#### [Task description]
Starting from the line that contains "ωB97M-V//ωB97X-D3(BJ) gives the fragmentation", output every remaining line of the records below exactly as it appears, that line and the last one included.
Extracted information section start
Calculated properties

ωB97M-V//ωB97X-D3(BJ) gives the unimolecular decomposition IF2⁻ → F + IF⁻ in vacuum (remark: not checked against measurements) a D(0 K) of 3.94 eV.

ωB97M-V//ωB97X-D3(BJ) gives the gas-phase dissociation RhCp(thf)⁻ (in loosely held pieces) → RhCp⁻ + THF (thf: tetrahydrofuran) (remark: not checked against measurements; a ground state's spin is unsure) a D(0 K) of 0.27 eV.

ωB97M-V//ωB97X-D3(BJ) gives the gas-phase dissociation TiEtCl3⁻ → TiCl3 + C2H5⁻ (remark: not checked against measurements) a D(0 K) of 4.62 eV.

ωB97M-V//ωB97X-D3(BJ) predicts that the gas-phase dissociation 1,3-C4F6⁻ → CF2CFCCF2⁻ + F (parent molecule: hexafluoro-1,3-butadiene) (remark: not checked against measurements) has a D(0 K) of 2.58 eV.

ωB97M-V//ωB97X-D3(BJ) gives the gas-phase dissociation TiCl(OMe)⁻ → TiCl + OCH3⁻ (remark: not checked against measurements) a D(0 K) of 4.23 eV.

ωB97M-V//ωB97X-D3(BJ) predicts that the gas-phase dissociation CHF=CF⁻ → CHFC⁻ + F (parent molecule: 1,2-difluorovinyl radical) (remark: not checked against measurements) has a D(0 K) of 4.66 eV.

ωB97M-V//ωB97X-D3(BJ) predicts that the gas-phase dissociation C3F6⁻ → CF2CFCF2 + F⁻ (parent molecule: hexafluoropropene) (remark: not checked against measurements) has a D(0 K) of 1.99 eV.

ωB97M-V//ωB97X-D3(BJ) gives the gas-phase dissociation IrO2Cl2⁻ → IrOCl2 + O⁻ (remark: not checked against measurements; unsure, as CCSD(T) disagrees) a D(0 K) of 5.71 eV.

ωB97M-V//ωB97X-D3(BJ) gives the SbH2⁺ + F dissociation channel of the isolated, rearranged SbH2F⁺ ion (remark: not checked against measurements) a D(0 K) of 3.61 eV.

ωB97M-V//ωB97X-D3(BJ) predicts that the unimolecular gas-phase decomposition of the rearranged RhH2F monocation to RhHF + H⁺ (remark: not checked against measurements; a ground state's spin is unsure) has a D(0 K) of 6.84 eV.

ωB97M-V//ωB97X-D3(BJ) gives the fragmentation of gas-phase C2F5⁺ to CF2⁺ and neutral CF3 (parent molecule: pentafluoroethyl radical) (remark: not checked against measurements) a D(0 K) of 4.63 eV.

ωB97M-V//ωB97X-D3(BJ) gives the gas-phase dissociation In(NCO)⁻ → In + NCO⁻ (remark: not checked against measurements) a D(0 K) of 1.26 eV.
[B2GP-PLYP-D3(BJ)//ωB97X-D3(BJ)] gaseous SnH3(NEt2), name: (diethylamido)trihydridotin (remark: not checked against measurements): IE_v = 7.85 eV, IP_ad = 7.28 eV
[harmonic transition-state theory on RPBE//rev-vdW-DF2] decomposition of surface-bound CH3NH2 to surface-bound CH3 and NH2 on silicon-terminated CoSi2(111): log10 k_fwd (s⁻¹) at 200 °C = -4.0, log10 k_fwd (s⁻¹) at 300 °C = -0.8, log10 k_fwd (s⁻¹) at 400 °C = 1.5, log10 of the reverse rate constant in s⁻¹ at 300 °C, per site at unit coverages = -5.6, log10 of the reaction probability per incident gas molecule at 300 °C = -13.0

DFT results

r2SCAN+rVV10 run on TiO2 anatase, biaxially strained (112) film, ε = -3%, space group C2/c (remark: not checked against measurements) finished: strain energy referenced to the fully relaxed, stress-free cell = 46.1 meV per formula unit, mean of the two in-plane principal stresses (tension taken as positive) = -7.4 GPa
Extracted information section end
#### [Answer for the task]
ωB97M-V//ωB97X-D3(BJ) gives the fragmentation of gas-phase C2F5⁺ to CF2⁺ and neutral CF3 (parent molecule: pentafluoroethyl radical) (remark: not checked against measurements) a D(0 K) of 4.63 eV.

ωB97M-V//ωB97X-D3(BJ) gives the gas-phase dissociation In(NCO)⁻ → In + NCO⁻ (remark: not checked against measurements) a D(0 K) of 1.26 eV.
[B2GP-PLYP-D3(BJ)//ωB97X-D3(BJ)] gaseous SnH3(NEt2), name: (diethylamido)trihydridotin (remark: not checked against measurements): IE_v = 7.85 eV, IP_ad = 7.28 eV
[harmonic transition-state theory on RPBE//rev-vdW-DF2] decomposition of surface-bound CH3NH2 to surface-bound CH3 and NH2 on silicon-terminated CoSi2(111): log10 k_fwd (s⁻¹) at 200 °C = -4.0, log10 k_fwd (s⁻¹) at 300 °C = -0.8, log10 k_fwd (s⁻¹) at 400 °C = 1.5, log10 of the reverse rate constant in s⁻¹ at 300 °C, per site at unit coverages = -5.6, log10 of the reaction probability per incident gas molecule at 300 °C = -13.0

DFT results

r2SCAN+rVV10 run on TiO2 anatase, biaxially strained (112) film, ε = -3%, space group C2/c (remark: not checked against measurements) finished: strain energy referenced to the fully relaxed, stress-free cell = 46.1 meV per formula unit, mean of the two in-plane principal stresses (tension taken as positive) = -7.4 GPa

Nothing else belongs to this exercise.